• WHAT TO DO:
Copy exactly the stretch of data below from the line with "With r²SCAN, we" through the line with "Calculations on Lu2WO3F6", including both of those lines.
SOURCE DATA Block Start
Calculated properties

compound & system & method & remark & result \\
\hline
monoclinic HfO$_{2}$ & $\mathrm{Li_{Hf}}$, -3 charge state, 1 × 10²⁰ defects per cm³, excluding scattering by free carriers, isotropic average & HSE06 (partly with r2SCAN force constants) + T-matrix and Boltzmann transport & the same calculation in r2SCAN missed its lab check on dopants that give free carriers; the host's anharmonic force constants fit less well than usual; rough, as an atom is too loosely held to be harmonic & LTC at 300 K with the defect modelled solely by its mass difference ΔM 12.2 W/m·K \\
SOURCE DATA Block End
SOURCE DATA Block Start
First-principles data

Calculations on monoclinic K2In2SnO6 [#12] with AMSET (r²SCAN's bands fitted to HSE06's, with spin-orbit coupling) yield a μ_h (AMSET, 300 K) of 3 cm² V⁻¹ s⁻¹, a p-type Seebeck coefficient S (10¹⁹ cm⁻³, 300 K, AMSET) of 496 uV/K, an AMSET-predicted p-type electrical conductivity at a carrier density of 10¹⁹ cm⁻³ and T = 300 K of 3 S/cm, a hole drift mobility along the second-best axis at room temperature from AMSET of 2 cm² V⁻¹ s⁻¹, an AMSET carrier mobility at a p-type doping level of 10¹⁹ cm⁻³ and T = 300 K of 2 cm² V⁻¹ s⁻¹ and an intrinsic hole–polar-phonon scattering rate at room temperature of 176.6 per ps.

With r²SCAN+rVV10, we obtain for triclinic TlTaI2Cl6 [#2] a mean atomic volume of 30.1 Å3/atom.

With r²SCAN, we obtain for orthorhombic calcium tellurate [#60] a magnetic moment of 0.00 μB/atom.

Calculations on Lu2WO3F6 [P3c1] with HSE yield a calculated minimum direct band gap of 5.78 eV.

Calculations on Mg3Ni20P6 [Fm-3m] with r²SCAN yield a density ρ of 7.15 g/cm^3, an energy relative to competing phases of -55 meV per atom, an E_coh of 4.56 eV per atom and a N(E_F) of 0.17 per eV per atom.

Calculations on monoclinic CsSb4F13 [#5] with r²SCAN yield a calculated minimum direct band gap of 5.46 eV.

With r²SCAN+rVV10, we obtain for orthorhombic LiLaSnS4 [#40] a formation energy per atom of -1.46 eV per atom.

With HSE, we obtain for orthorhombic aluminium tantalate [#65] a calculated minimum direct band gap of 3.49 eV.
SOURCE DATA Block End
• RESPONSE TO THE TASK:
With r²SCAN, we obtain for orthorhombic calcium tellurate [#60] a magnetic moment of 0.00 μB/atom.

Calculations on Lu2WO3F6 [P3c1] with HSE yield a calculated minimum direct band gap of 5.78 eV.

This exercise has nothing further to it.